## What you should do
Given the records below, would you repeat exactly the lines that begin at the one containing "n(Bi 6p) per" and end at the one containing "Ca2AgO2(AsO4) (Cmc21)", inclusive?

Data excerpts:
((

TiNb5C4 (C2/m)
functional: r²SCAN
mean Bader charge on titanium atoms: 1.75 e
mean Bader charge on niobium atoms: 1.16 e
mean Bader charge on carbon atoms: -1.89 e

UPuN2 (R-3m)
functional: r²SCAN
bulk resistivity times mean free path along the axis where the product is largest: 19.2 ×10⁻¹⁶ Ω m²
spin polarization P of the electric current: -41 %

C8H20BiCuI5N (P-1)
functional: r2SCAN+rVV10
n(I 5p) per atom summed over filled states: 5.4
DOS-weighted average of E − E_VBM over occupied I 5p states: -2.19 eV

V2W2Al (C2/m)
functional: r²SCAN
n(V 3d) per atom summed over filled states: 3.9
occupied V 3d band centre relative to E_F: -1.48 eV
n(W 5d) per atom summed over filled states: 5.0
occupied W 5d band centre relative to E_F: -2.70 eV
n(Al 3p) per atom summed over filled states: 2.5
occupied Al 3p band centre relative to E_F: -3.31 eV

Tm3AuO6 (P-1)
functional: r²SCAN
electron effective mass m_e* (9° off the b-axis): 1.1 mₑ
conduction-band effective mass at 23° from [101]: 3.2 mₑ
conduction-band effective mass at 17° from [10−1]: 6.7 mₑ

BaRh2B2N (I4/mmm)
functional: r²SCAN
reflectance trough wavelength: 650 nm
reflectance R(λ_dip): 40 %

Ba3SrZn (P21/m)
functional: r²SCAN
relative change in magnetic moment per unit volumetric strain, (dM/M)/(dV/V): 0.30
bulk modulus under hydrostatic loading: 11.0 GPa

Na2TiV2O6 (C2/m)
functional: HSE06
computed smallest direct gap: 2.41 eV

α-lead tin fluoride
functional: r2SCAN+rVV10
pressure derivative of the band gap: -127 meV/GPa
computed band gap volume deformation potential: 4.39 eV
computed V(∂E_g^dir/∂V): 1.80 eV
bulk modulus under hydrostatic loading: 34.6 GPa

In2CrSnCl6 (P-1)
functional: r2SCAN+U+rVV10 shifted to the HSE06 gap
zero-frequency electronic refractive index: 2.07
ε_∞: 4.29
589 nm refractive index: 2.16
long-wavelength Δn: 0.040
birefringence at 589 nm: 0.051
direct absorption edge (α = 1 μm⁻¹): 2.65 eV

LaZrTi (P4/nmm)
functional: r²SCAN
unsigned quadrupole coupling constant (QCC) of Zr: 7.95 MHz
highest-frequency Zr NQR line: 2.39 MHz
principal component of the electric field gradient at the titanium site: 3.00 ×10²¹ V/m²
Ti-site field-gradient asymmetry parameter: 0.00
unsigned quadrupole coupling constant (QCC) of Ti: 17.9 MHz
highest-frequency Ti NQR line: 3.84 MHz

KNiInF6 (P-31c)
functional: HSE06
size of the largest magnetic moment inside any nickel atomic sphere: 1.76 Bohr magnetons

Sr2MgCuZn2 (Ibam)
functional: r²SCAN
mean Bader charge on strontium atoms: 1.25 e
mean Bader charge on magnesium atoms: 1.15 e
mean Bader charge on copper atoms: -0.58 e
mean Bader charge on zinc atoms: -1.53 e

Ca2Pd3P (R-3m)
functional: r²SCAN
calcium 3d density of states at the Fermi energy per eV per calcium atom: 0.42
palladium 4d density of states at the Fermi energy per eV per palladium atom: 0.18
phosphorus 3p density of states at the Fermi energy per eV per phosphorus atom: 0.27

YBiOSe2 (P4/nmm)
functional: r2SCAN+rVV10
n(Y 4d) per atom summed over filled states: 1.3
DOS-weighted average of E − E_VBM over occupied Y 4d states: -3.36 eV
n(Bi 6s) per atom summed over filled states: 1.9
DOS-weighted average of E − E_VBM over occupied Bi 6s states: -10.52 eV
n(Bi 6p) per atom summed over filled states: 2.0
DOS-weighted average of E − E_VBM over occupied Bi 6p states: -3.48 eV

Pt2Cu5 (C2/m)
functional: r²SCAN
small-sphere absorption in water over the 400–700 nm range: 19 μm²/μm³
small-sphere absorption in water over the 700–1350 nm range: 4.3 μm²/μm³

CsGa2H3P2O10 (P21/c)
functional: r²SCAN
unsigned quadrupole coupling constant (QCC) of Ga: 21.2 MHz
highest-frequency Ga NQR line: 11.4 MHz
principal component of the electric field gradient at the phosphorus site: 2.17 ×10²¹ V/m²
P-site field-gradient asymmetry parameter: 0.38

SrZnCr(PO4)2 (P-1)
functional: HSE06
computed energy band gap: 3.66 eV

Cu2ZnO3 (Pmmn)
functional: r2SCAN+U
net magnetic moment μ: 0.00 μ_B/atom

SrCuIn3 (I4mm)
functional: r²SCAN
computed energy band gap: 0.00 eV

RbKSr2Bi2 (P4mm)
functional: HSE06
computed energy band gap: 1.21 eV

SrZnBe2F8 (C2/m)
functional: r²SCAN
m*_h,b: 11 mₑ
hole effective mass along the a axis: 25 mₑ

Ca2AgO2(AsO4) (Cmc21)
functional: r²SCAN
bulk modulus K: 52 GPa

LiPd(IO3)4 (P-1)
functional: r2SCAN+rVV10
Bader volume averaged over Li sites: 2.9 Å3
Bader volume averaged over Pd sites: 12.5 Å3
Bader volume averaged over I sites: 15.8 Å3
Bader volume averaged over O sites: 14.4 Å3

))
((

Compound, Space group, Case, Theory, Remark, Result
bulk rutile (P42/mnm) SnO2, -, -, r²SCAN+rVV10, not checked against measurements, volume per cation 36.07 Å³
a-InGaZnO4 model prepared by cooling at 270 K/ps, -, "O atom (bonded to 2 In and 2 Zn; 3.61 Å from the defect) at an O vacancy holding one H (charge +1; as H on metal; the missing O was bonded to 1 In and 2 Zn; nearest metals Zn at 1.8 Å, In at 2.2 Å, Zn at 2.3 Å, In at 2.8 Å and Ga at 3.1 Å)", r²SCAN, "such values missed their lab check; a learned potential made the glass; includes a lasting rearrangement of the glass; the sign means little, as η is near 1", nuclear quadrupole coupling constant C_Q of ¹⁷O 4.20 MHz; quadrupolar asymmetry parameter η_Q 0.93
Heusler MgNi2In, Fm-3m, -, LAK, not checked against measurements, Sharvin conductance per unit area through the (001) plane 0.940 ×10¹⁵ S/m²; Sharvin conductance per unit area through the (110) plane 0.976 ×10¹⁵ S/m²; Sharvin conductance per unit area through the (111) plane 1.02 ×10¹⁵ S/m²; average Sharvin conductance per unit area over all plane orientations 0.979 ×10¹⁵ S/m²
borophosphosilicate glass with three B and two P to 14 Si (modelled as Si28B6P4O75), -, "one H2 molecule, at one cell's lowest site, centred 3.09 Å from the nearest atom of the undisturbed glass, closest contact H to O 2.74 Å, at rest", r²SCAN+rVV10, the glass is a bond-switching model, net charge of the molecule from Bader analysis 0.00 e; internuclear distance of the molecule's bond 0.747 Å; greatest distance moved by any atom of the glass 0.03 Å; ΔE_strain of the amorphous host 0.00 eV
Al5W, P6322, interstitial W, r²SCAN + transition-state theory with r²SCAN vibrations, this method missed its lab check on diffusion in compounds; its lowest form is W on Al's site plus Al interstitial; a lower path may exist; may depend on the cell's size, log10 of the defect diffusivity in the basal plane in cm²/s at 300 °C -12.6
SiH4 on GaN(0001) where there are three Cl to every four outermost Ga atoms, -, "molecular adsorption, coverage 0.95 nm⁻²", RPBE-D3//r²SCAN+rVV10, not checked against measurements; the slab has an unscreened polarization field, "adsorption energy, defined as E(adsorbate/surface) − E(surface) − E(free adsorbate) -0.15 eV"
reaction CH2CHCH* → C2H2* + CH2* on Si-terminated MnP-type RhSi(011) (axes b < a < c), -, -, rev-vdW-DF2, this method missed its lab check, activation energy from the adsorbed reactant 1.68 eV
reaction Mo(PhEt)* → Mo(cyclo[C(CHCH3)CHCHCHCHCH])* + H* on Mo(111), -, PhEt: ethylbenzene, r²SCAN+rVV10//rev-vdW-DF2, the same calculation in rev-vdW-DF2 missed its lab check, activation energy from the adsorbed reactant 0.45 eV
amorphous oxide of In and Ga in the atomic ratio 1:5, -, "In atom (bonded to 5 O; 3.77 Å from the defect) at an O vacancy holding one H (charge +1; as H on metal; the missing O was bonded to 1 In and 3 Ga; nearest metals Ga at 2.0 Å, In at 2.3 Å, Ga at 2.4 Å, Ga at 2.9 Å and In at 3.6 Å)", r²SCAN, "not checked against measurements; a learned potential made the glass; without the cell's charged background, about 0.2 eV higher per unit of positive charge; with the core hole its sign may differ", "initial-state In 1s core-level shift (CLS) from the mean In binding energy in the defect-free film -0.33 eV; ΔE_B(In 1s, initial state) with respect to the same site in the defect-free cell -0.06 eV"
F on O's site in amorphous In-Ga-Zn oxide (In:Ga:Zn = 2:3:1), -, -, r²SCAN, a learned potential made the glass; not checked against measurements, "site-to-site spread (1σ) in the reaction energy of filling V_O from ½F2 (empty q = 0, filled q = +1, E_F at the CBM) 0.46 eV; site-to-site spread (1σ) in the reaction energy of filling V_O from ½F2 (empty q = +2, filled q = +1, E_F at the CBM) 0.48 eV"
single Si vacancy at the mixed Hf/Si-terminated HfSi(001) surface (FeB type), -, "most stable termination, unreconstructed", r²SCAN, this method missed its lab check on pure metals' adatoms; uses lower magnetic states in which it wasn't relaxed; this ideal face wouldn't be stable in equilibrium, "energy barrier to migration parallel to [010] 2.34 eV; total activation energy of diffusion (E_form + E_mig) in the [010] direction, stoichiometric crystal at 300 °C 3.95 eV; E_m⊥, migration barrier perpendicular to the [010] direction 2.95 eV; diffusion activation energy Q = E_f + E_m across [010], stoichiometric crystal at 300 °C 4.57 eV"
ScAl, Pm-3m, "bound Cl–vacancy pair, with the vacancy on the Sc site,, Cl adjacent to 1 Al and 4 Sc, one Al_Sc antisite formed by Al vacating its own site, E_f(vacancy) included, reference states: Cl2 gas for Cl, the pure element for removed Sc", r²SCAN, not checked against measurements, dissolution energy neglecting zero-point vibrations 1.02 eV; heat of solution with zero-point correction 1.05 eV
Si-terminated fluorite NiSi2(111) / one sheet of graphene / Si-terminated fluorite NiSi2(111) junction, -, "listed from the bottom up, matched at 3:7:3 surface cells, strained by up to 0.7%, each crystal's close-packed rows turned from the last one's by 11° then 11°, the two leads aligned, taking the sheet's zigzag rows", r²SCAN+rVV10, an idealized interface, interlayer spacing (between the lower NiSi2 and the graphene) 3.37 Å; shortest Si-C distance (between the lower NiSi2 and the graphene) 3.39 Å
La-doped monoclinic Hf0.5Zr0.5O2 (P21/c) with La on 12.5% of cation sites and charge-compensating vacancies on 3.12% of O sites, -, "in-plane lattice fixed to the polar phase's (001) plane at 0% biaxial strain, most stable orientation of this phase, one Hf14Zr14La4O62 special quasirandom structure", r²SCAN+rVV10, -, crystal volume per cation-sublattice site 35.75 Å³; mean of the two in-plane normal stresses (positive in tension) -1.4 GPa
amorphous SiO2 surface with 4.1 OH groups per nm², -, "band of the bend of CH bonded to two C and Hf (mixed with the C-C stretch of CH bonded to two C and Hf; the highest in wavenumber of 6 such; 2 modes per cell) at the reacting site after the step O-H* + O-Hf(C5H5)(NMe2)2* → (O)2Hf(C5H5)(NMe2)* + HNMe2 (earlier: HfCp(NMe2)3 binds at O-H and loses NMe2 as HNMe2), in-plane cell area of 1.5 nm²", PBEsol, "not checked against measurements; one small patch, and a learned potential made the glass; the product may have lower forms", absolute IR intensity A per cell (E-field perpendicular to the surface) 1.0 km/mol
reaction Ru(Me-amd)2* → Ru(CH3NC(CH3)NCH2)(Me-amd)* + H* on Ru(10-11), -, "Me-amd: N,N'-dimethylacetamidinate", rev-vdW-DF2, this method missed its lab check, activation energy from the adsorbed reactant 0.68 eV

))

## Result
n(Bi 6p) per atom summed over filled states: 2.0
DOS-weighted average of E − E_VBM over occupied Bi 6p states: -3.48 eV

Pt2Cu5 (C2/m)
functional: r²SCAN
small-sphere absorption in water over the 400–700 nm range: 19 μm²/μm³
small-sphere absorption in water over the 700–1350 nm range: 4.3 μm²/μm³

CsGa2H3P2O10 (P21/c)
functional: r²SCAN
unsigned quadrupole coupling constant (QCC) of Ga: 21.2 MHz
highest-frequency Ga NQR line: 11.4 MHz
principal component of the electric field gradient at the phosphorus site: 2.17 ×10²¹ V/m²
P-site field-gradient asymmetry parameter: 0.38

SrZnCr(PO4)2 (P-1)
functional: HSE06
computed energy band gap: 3.66 eV

Cu2ZnO3 (Pmmn)
functional: r2SCAN+U
net magnetic moment μ: 0.00 μ_B/atom

SrCuIn3 (I4mm)
functional: r²SCAN
computed energy band gap: 0.00 eV

RbKSr2Bi2 (P4mm)
functional: HSE06
computed energy band gap: 1.21 eV

SrZnBe2F8 (C2/m)
functional: r²SCAN
m*_h,b: 11 mₑ
hole effective mass along the a axis: 25 mₑ

Ca2AgO2(AsO4) (Cmc21)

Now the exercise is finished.